Work to complete:
Return the data below exactly, but only from the line containing "BF(NH₂) → B(NH₂)" through the line containing "reaction Rh(acac)3* →", with both of those lines included.

++++ Dataset ++++

r2SCAN meta-GGA run on monoclinic La4S2TeSeH4 in C2/m, no. 12, (010) plane strained biaxially by -0.75% finished: volume = 19.6 Å³/atom
GGA-PBEsol run on orthorhombic PdNb in Pmma, no. 51, at the lattice parameters of VPd finished: density of states within about 0.2 eV of the Fermi level = 0.765 states/eV per atom, mean Fermi velocity = 4.474 10⁵ m/s
HSE06 hybrid DFT run on WC-type ZrTe, uniaxial [11-20] strain of +0.75% finished: lowest optical phonon at the zone centre (negative if imaginary) = 207.9 cm⁻¹
r2SCAN meta-GGA run on Ga2Sc3N5 in R3m, on the lattice of Ga2Al3N5 (remark: without LO-TO splitting) finished: highest zone-center phonon frequency = 900 cm-1
GGA-PBEsol run on CdTe, +1% strain along [111], no Poisson relaxation finished: energy relative to the unstrained cell = 0.696 meV/atom, uniaxial stress, positive in tension = 0.673 GPa
GGA-PBEsol run on orthorhombic Zn2Mg2STe3 in Pmm2, no. 25 (remark: without LO-TO splitting) finished: highest zone-center phonon frequency = 338 cm-1
HSE06 hybrid DFT run on pyrite-type SiN2, +2% strain along [111], no Poisson relaxation finished: calculated band gap = 6.36 eV
SCAN run on orthorhombic Co3FeB2 in Fmm2, no. 42 finished: net magnetic moment = 1.09 μB/atom
r2SCAN meta-GGA run on orthorhombic HfCu2BaS4 in I222, no. 23, uniaxial [100] strain of +1.2% (remark: without LO-TO splitting) finished: highest zone-center phonon frequency = 359 cm-1
PET-OMat-S (machine-learned potential) run on Ga3AlAs4 in P-4m2 finished: mean lattice thermal conductivity at 300 K = 26.26 W/(m K), lattice thermal conductivity across the c axis at 300 K = 28.55 W/(m K), lattice thermal conductivity along the c axis at 300 K = 21.68 W/(m K), mean lattice thermal conductivity at 300 K with a single isotope of each element = 26.65 W/(m K)
HISS run on orthorhombic CuBiO4 in Cmmm, no. 65, (001) plane strained biaxially by -1% (remark: doubtful: it relaxed to a cell whose proportions differ from the given one's by over 8%) finished: volume = 11.0 Å³/atom
SCAN run on tetragonal ZrHfCB in P4/mmm, no. 123 (remark: doubtful: it includes the strain energy of another functional's geometry) finished: formation energy = -0.72 eV/atom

aluminum antimonate & Cmmm & temperature: 300 & HSE06 & - & κL along the highest-κL direction (BTE, HSE06, 300 K) 58.49 W/(m·K); orientation-averaged phonon thermal conductivity at 300 K excluding phonon-isotope scattering (BTE with the HSE06 hybrid functional) 44.70 W/(m·K); τ_4ph⁻¹/τ_tot⁻¹ for heat-carrying phonons at T = 300 K (HSE06, Boltzmann equation) 2.6 %; κ-weighted median phonon MFP (HSE06, BTE, 300 K) 72.6 nm; a-axis lattice thermal conductivity at 300 K (BTE, HSE06) 47.34 W/(m·K); b-axis lattice thermal conductivity at 300 K (HSE06, phonon BTE) 26.90 W/(m·K) & - \\
Mg4HgS5 & R3m & - & HSE06 & - & κL along the highest-κL direction (BTE, HSE06, 300 K) 10.69 W/(m·K) & - \\
AlCs3O3 & P21/c & temperature: 300 & HSE06 & - & κL along the highest-κL direction (BTE, HSE06, 300 K) 0.65 W/(m·K); orientation-averaged phonon thermal conductivity at 300 K excluding phonon-isotope scattering (BTE with the HSE06 hybrid functional) 0.49 W/(m·K); τ_4ph⁻¹/τ_tot⁻¹ for heat-carrying phonons at T = 300 K (HSE06, Boltzmann equation) 17.9 %; κ-weighted median phonon MFP (HSE06, BTE, 300 K) 4.1 nm; a-axis lattice thermal conductivity at 300 K (BTE, HSE06) 0.54 W/(m·K); b-axis lattice thermal conductivity at 300 K (HSE06, phonon BTE) 0.36 W/(m·K) & - \\
CsCuO & I4/mmm & temperature: 300 & HSE06 & - & κL along the highest-κL direction (BTE, HSE06, 300 K) 0.88 W/(m·K); orientation-averaged phonon thermal conductivity at 300 K excluding phonon-isotope scattering (BTE with the HSE06 hybrid functional) 0.84 W/(m·K); τ_4ph⁻¹/τ_tot⁻¹ for heat-carrying phonons at T = 300 K (HSE06, Boltzmann equation) 17.0 %; κ-weighted median phonon MFP (HSE06, BTE, 300 K) 9.2 nm; a-axis lattice thermal conductivity at 300 K (BTE, HSE06) 0.83 W/(m·K); b-axis lattice thermal conductivity at 300 K (HSE06, phonon BTE) 0.83 W/(m·K) & - \\
Al2As5CuSi2 & C2 & - & HSE06 & - & κL along the highest-κL direction (BTE, HSE06, 300 K) 25.05 W/(m·K) & - \\
rock salt calcium selenide & Fm-3m & temperature: 300 & HSE06 & - & κL along the highest-κL direction (BTE, HSE06, 300 K) 15.00 W/(m·K); orientation-averaged phonon thermal conductivity at 300 K excluding phonon-isotope scattering (BTE with the HSE06 hybrid functional) 16.46 W/(m·K); τ_4ph⁻¹/τ_tot⁻¹ for heat-carrying phonons at T = 300 K (HSE06, Boltzmann equation) 13.5 %; κ-weighted median phonon MFP (HSE06, BTE, 300 K) 34.8 nm; a-axis lattice thermal conductivity at 300 K (BTE, HSE06) 15.00 W/(m·K); b-axis lattice thermal conductivity at 300 K (HSE06, phonon BTE) 15.00 W/(m·K) & - \\
Al2N4SnZn & I-42m & temperature: 300, grain: 20 & HSE06 & - & κL along the highest-κL direction (BTE, HSE06, 300 K) 88.47 W/(m·K); orientation-averaged phonon thermal conductivity at 300 K excluding phonon-isotope scattering (BTE with the HSE06 hybrid functional) 89.53 W/(m·K); τ_4ph⁻¹/τ_tot⁻¹ for heat-carrying phonons at T = 300 K (HSE06, Boltzmann equation) 2.6 %; κ-weighted median phonon MFP (HSE06, BTE, 300 K) 279.6 nm; a-axis lattice thermal conductivity at 300 K (BTE, HSE06) 88.47 W/(m·K); b-axis lattice thermal conductivity at 300 K (HSE06, phonon BTE) 88.47 W/(m·K) & - \\
AlO6ScTe & P-31c & - & HSE06 & - & κL along the highest-κL direction (BTE, HSE06, 300 K) 14.16 W/(m·K) & - \\
Be7MgO8 & P3m1 & temperature: 300, grain: 20 & HSE06 & - & κL along the highest-κL direction (BTE, HSE06, 300 K) 90.74 W/(m·K); orientation-averaged phonon thermal conductivity at 300 K excluding phonon-isotope scattering (BTE with the HSE06 hybrid functional) 71.19 W/(m·K); τ_4ph⁻¹/τ_tot⁻¹ for heat-carrying phonons at T = 300 K (HSE06, Boltzmann equation) 6.0 %; κ-weighted median phonon MFP (HSE06, BTE, 300 K) 35.7 nm; a-axis lattice thermal conductivity at 300 K (BTE, HSE06) 90.74 W/(m·K); b-axis lattice thermal 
At the r2SCAN level, Ti2GaN MAX phase shows a shear modulus of 121 GPa and a Young's modulus of 294 GPa.
At the r2SCAN+rVV10 level, CdGe2As2 [R-3m] shows a shear modulus of 26 GPa and a Young's modulus of 69 GPa.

polar orthorhombic (Pca21) Hf0.5Zr0.5O2 with Ge on 6.25% of the cation sites, (111) film at +2% biaxial strain, one quasi-random Hf15Zr15Ge2O64 cell, single domain, axis 1 the long one and 3 along the polarization as counted from fluorite by r2SCAN+rVV10 → clamped-ion elastic constant C33 433 GPa
cubic gallium phosphide, C interstitial migration, path: the lowest for long-range travel, charge 0 by r²SCAN (remark: not checked against measurements) → Em(ΔV/V0 = -1.5%, hydrostatic strain) 0.826 eV, Em(ΔV/V0 = +1.5%, hydrostatic strain) 0.834 eV, activation energy for migration in the most favorable orientation, (001) biaxial strain of -2% 1.022 eV, activation energy for migration in the most favorable orientation, (001) biaxial strain of +2% 0.790 eV, migration energy at -1% strain under uniaxial stress along [110], most favorable orientation 0.897 eV, migration energy at +1% strain under uniaxial stress along [110], most favorable orientation 0.797 eV
amorphous In-Zn mixed oxide with a molar In-to-Zn ratio of 1:1, O atom (bonded to 3 In and 1 Zn; to 2 In and 1 Zn without the defect; 3.20 Å from the defect) at interstitial H (charge +1; as a hydroxyl; nearest metals In at 2.5 Å, In at 2.7 Å, In at 2.7 Å, Zn at 2.8 Å and Zn at 2.9 Å) by r²SCAN (remark: such values missed their lab check; a learned potential made the glass; includes a lasting rearrangement of the glass) → ¹⁷O quadrupolar coupling constant C_Q 1.16 MHz, electric-field-gradient (EFG) asymmetry η 0.14
a-InGaZnO₄ at a low density of 5.53 g/cm³, O atom (bonded to 1 In, 1 Ga and 1 Zn; 3.40 Å from the defect) at interstitial H (charge -1; as a hydroxyl; nearest metals In at 2.6 Å, In at 2.7 Å, In at 2.9 Å, Ga at 3.1 Å and In at 3.3 Å) by r²SCAN (remark: not checked against measurements; a learned potential made the glass; metals trap two of the electrons, and in HSE06 such forms are almost never as stable as charge +1; without the cell's charged background, about 0.2 eV higher per unit of positive charge; with the core hole its sign may differ) → initial-state ΔBE(O 1s) vs. the O mean in the defect-free film -0.06 eV, initial-state O 1s core-level binding energy shift relative to the same atom in the defect-free structure -0.02 eV
reaction of H₂O₂ with Zr(OH)₃–OZr(OH)₃ (model compound for ZrO₂) in water that cleaves the Zr–O linkage but not the reagent's O–O bond, 3 further explicit waters, etchant at 1 mol/L, a path on which the metal first binds the new group by PBE0-D3(BJ)/SMD//B3LYP-D4 (remark: this method missed its lab check; includes the metal's uptake of water; the metal may hold too few waters; forms with a further bridge, which can be much lower, were left out) → free energy of the pre-reaction complex with respect to the isolated reactants at 25 °C -37.4 kJ/mol, ΔG of TS1 for Zr-O bond formation at 25 °C with respect to the separate reactants -21.9 kJ/mol, Gibbs energy change at 25 °C from the separated reactants to the first intermediate (bond uncleaved, metal bearing a new group other than water) -38.8 kJ/mol, Gibbs free energy of the second transition state (H transfer) relative to the separated reactants at 25 °C -39.2 kJ/mol, ΔG of the second intermediate vs. separated reactants (bond intact, new ligand other than H2O on the metal, 25 °C) -54.5 kJ/mol, ΔG‡(TS3) relative to separated reactants (Zr–O formation + 3 H transfers, 25 °C) -32.8 kJ/mol
gaseous GaCl3(SMe2), name: trichloro(dimethyl sulfide)gallium by ωB97M-V//ωB97X-D3(BJ) (remark: not checked against measurements) → ionization energy without geometry relaxation 10.52 eV, ionization energy (adiabatic, cation in loosely held pieces) 9.32 eV, adiabatic EA with the anion optimized to a complex of weakly interacting fragments 1.11 eV, anion VDE (anion is a weakly bound complex of fragments) 3.49 eV
gas-phase dissociative ionization e⁻ + Nb(NMe2)2 → Nb(NMe2)⁺ + NMe2 + 2 e⁻ by PBE0-D3(BJ)//ωB97X-D3(BJ) (remark: not checked against measurements) → thermodynamic energy threshold E_thr at 0 K 9.50 eV
nonpolar orthorhombic Pbcn polymorph of Hf₀.₅Zr₀.₅O₂, clamped to the polar phase's (001) plane at -1% biaxial strain, in its own lowest orientation, one quasi-random Hf16Zr16O64 cell by r2SCAN+rVV10 (remark: not checked against measurements) → smallest pseudocubic lattice constant 4.989 Å, middle pseudocubic lattice parameter 5.198 Å, longest pseudocubic lattice constant 5.661 Å
monoclinic hafnium oxide, Mo substitutional on Hf (Mo_Hf), charge -2, spin 1, about C1 symmetry, nucleus: O with 3 Hf at 2.08 to 2.23 Å and 1 Mo at 2.29 Å, 2.29 Å from the atom with the most spin by PBEsol on HSE06 geometries (remark: this charge is never the stable one) → isotropic hyperfine interaction with the oxygen-17 nucleus -4.95 MHz, oxygen-17 anisotropic hyperfine constant b, defined by A∥ = a + 2b -2.18 MHz, ¹⁷O nuclear quadrupole coupling e²Qq/h -1.79 MHz, net unpaired spin inside the atomic Voronoi polyhedron 0.034 electrons
the gas-phase dissociative electron attachment e⁻ + MoO2ClBr → MoO2Cl + Br⁻ by ωB97M-V//ωB97X-D3(BJ) (remark: not checked against measurements) → thermodynamic energy threshold E_thr at 0 K 0.16 eV
low quartz (silica), N–P defect pair (N_O–P_Si), charge -1, spin 1/2, about C1 symmetry, nucleus: O with 1 Si at 1.61 Å and 1 P at 1.65 Å, 1.65 Å from the atom with the most spin by r2SCAN on HSE06 geometries (remark: this charge is never the stable one) → ¹⁷O nuclear quadrupole coupling e²Qq/h -7.25 MHz, net unpaired spin inside the atomic Voronoi polyhedron 0.017 electrons
the gas-phase dissociative ionization e⁻ + MnI → Mn + I⁺ + 2 e⁻ by CCSD(T)//ωB97X-D3(BJ) (remark: not checked against measurements; includes a large, rough spin-orbit shift) → thermodynamic energy threshold E_thr at 0 K 12.41 eV
Ti(CH₂)Cl₃* on γ-TiAl(110) with Al termination by rev-vdW-DF2 (remark: this method missed its lab check) → formation energy ΔEf with respect to solid titanium and gaseous CH₄, HCl and H₂ -4.68 eV
corundum (alumina), F–H defect pair (F_O–Hᵢ), charge -1, spin 1/2, about C1 symmetry, nucleus: Al with 1 H at 1.58 Å and 5 O at 1.88 to 2.15 Å, 3.6 Å from the atom with the most spin by PBEsol on HSE06 geometries (remark: this charge is never the stable one; the isotropic part lacks core polarization) → isotropic ²⁷Al HFCC 266 MHz, b(²⁷Al) = (A∥ − A_iso)/2 8.89 MHz
bare (110) face of molybdenum, reaction Mo(PhEt)2 → C16H19Mo* + H* (by C-H scission; Mo(PhEt)2 = bis(ethylbenzene)molybdenum) at a full inhibitor layer of aniline (bound by aniline → C6H6N* + ½ H2; 2.6 per nm²), 1.54 nm² cell, gas at 10 Pa by transition-state theory on optB88-vdW//r2SCAN+rVV10 (remark: not checked against measurements; a by-product's leaving isn't counted; a spectator ligand has slipped on or left its metal; a structure isn't fully relaxed; an unconfirmed saddle; other bonds change too; the inhibitors move aside, over an unknown barrier; with estimated vibrations) → log10 of the net turnover frequency in s⁻¹ at 150 °C, neglecting competing reactions -15.8, log10 of the net turnover frequency in s⁻¹ at 250 °C, neglecting competing reactions -13.2, log10 of the net turnover frequency in s⁻¹ at 350 °C, neglecting competing reactions -11.4
dissociation of adsorbed CHCHCHCHC(C)O into adsorbed CCHCHCHC(C)O and H on Ir(211) by r2SCAN+rVV10//rev-vdW-DF2 (remark: not checked against measurements) → surface reaction energy ΔE, each adsorbate in its own cell -0.14 eV
atomic H adsorbed on Al/Ir-terminated IrAl(110) precovered with 3.9 Al per nm², 1.02 nm² cell by r2SCAN+rVV10//rev-vdW-DF2 (remark: the same calculation in rev-vdW-DF2 missed its lab check on clean surfaces) → formation energy relative to H₂(g) -0.77 eV, change in E_ads with respect to the pristine surface (positive = less strongly bound) -0.03 eV
bare W(100), one impact of a neutral 8 eV He atom, incident along the normal, on a line that passes 0.81 Å from W at the top and 1.67 Å from W 1.5 Å below the top, slab at 0 K, depths below the host's highest atom, negative above it by r2SCAN molecular dynamics (remark: one trajectory, not a mean) → depth of the projectile at t = 19.3 fs -0.95 Å, depth of the projectile at t = 23.1 fs -1.10 Å, depth of the projectile at t = 30.5 fs -1.59 Å, depth of the projectile at t = 37.5 fs -2.22 Å, depth of the projectile at t = 44.3 fs -2.89 Å, depth of the projectile at t = 51.1 fs -3.56 Å
TiCuGe (titanium copper germanide) [Pnma], r2SCAN structure, axes b < a < c by r2SCAN + SOC → G/A (ballistic) across (111) 0.363 ×10¹⁵ S/m²
amorphous TiO₂ with 4.1 OH/nm², reaction [C2H5O]* + MoO2Cl2 → Cl* + [C2H5O]MoO2Cl at a full inhibitor layer of ethanol (bound by EtOH + OH* → C2H5O* + H2O; 4.1 per nm²), 1.46 nm² cell, gas at 10 Pa by transition-state theory on HSE06-D3(BJ)//r2SCAN+rVV10 (remark: not checked against measurements; in the adsorbed product the ligand only bridges to the surface; no saddle was found; one patch of a glass that a learned potential made; the products lie above the transition state; with estimated vibrations) → log10 of the net turnover frequency in s⁻¹ at 250 °C, neglecting competing reactions 4.2, log10 of the net turnover frequency in s⁻¹ at 400 °C, neglecting competing reactions 4.1, log10 of the net turnover frequency in s⁻¹ at 550 °C, neglecting competing reactions 4.0
AlCl₃(OH₂) → AlCl₂(OH₂) + Cl (gas phase) by ωB97M-V//ωB97X-D3(BJ) (remark: not checked against measurements) → energy required to break the bond at T = 0 K 5.33 eV
gas-phase DEA reaction BHCl + e⁻ → BCl + H⁻ by r2SCAN-D4//ωB97X-D3(BJ) (remark: not checked against measurements) → thermodynamic energy threshold E_thr at 0 K 2.33 eV
(CH3)2AlCl adsorbed on unterminated Ti(0001), coverage 0.84 per nm², reacted: split into AlCH3 (on Ti), CH3 (on Ti) and Cl (on Ti), 1 Al-C and 1 Al-Cl bonds opened by vdW-DF2 (remark: the same calculation in r2SCAN+rVV10 missed its lab check; counts from the monomer, though the vapour can be largely dimers; other products may be lower) → reactive adsorption energy E_ads vs. gas-phase adsorbate (more negative = stronger binding) -3.20 eV
reaction CH4* → CH3* + H* on Al-terminated RuAl(100) precovered with 7.4 CH3 per nm², 1.07 nm² cell by harmonic transition-state theory on rev-vdW-DF2 (remark: this method missed its lab check on clean surfaces' barriers; the layer rearranges into a higher form than its reference, and a lower one may exist) → lg(k_fwd/s⁻¹) at 200 °C -7.9, lg(k_fwd/s⁻¹) at 300 °C -4.8, lg(k_fwd/s⁻¹) at 400 °C -2.7, log10 of the reverse rate coefficient in s⁻¹ per surface site at 300 °C, for unit coverages of the reacting species 3.9, common logarithm of the reaction probability per surface collision from the gas phase at 300 °C, layer blocking not included -16.4
the reaction Si3H8* → SiH3SiH2SiH2* + H* on Si-terminated C49-TiSi2(021) (axes a < c < b) by rev-vdW-DF2 (remark: not checked against measurements; an adsorbate has partly split) → surface reaction energy ΔE, each adsorbate in its own cell -0.75 eV
the gas-phase dissociative ionization e⁻ + ZnCl(OtBu) → Zn(OtBu) + Cl⁺ + 2 e⁻ by ωB97M-V//ωB97X-D3(BJ) (remark: not checked against measurements) → thermodynamic energy threshold E_thr at 0 K 17.51 eV
the Σ53 (720)[001] symmetric tilt grain boundary in fcc Cu by r²SCAN → minimum Cu-Cu distance 2.29 Å
BF(NH₂) → B(NH₂) + F (gas phase) by r2SCAN-D4//ωB97X-D3(BJ) (remark: not checked against measurements) → energy required to break the bond at T = 0 K 5.94 eV
reaction Rh(acac)3* → Rh(acac)2* + acac* on Al/Rh-terminated RhAl(110), acac: acetylacetonate by RPBE//rev-vdW-DF2 (remark: DFT didn't follow the whole path; the reactant is unbound in this method, so this means little) → barrier height from the adsorbed reactant to the transition state 0.95 eV
single Cu atom adsorbed at an A-type, square-microfaceted step of Ru(0001) by transition-state theory on RPBE with PBEsol's prefactor (remark: the same calculation in r2SCAN+rVV10 missed its lab check on barriers) → step-edge diffusion hop rate per path along the lower side of the step at 25 °C 190000 s⁻¹, step-edge diffusion hop rate per path along the lower side of the step at 100 °C 6e+06 s⁻¹, step-edge diffusion hop rate per path along the lower side of the step at 250 °C 3.1e+08 s⁻¹, step-edge diffusion hop rate per path along the lower side of the step at 400 °C 2.7e+09 s⁻¹
a-In–Ga–Zn–O with cation ratio In:Ga:Zn = 4:2:3, In atom (neighbours O at 2.16, 2.17, 2.20, 2.25 and 2.26 Å; H at 1.86 Å; nearest metal In at 3.16 Å; 1.86 Å from the defect) at interstitial H (charge -1; as H on metal; nearest metals In at 1.9 Å, In at 2.1 Å, In at 3.0 Å, Zn at 3.3 Å and Ga at 3.6 Å) by LAK on r2SCAN geometries (remark: such values missed their lab check, which had only other elements; a learned potential made the glass; usually not the lowest form at this charge; the sign means little, as η is near 1) → QCC C_Q for In-115 87 MHz, electric-field-gradient (EFG) asymmetry η 0.97
the reaction SiCl* → Cl* + Si* on Si-terminated Mo5Si3(110) by r2SCAN+rVV10//rev-vdW-DF2 (remark: not checked against measurements) → surface reaction energy ΔE, each adsorbate in its own cell -0.13 eV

++++

Answer for this exercise:
BF(NH₂) → B(NH₂) + F (gas phase) by r2SCAN-D4//ωB97X-D3(BJ) (remark: not checked against measurements) → energy required to break the bond at T = 0 K 5.94 eV
reaction Rh(acac)3* → Rh(acac)2* + acac* on Al/Rh-terminated RhAl(110), acac: acetylacetonate by RPBE//rev-vdW-DF2 (remark: DFT didn't follow the whole path; the reactant is unbound in this method, so this means little) → barrier height from the adsorbed reactant to the transition state 0.95 eV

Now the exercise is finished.